» What to work on: Which lines below fall between the one containing "tetragonal Y₂Ho₃Lu₆Rh₃; No." and the one containing "cubic Zr₂Zn; No. 227; ML-r²SCAN; 41.1"? Repeat them exactly, counting both of those lines, and add nothing else.

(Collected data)
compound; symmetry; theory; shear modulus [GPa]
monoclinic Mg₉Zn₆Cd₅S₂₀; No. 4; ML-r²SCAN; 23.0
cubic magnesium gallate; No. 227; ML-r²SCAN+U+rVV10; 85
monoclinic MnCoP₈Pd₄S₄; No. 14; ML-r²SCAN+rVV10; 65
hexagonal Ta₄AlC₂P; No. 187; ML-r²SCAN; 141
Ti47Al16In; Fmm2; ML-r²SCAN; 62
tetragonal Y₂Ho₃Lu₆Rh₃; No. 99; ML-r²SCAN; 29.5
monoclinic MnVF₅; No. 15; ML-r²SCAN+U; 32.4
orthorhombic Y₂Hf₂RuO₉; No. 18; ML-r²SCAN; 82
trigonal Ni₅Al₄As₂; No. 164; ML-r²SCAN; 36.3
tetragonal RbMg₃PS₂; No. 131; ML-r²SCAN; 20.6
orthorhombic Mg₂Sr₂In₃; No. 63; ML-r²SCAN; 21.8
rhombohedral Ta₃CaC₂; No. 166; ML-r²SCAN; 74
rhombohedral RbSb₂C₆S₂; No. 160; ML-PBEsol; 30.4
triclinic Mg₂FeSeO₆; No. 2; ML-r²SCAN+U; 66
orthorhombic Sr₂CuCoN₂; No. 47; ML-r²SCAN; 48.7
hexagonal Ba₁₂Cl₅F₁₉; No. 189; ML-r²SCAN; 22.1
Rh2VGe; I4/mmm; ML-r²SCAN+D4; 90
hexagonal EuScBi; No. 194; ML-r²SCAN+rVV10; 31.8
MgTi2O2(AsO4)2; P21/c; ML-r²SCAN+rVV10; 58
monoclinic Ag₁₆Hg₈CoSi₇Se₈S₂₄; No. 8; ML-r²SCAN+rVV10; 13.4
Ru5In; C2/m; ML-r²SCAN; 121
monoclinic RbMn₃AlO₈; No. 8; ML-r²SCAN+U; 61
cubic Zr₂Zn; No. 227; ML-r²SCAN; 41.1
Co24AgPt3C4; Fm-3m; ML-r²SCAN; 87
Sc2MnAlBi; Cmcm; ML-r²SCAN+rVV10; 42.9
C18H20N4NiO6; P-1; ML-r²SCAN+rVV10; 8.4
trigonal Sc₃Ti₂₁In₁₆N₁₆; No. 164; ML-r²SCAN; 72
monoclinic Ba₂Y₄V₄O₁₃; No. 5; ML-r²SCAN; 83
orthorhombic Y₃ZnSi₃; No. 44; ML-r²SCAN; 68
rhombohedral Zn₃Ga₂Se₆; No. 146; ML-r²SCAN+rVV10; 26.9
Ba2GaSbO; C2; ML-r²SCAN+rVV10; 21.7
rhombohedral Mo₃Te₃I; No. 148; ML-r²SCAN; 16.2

» Answer space:
tetragonal Y₂Ho₃Lu₆Rh₃; No. 99; ML-r²SCAN; 29.5
monoclinic MnVF₅; No. 15; ML-r²SCAN+U; 32.4
orthorhombic Y₂Hf₂RuO₉; No. 18; ML-r²SCAN; 82
trigonal Ni₅Al₄As₂; No. 164; ML-r²SCAN; 36.3
tetragonal RbMg₃PS₂; No. 131; ML-r²SCAN; 20.6
orthorhombic Mg₂Sr₂In₃; No. 63; ML-r²SCAN; 21.8
rhombohedral Ta₃CaC₂; No. 166; ML-r²SCAN; 74
rhombohedral RbSb₂C₆S₂; No. 160; ML-PBEsol; 30.4
triclinic Mg₂FeSeO₆; No. 2; ML-r²SCAN+U; 66
orthorhombic Sr₂CuCoN₂; No. 47; ML-r²SCAN; 48.7
hexagonal Ba₁₂Cl₅F₁₉; No. 189; ML-r²SCAN; 22.1
Rh2VGe; I4/mmm; ML-r²SCAN+D4; 90
hexagonal EuScBi; No. 194; ML-r²SCAN+rVV10; 31.8
MgTi2O2(AsO4)2; P21/c; ML-r²SCAN+rVV10; 58
monoclinic Ag₁₆Hg₈CoSi₇Se₈S₂₄; No. 8; ML-r²SCAN+rVV10; 13.4
Ru5In; C2/m; ML-r²SCAN; 121
monoclinic RbMn₃AlO₈; No. 8; ML-r²SCAN+U; 61
cubic Zr₂Zn; No. 227; ML-r²SCAN; 41.1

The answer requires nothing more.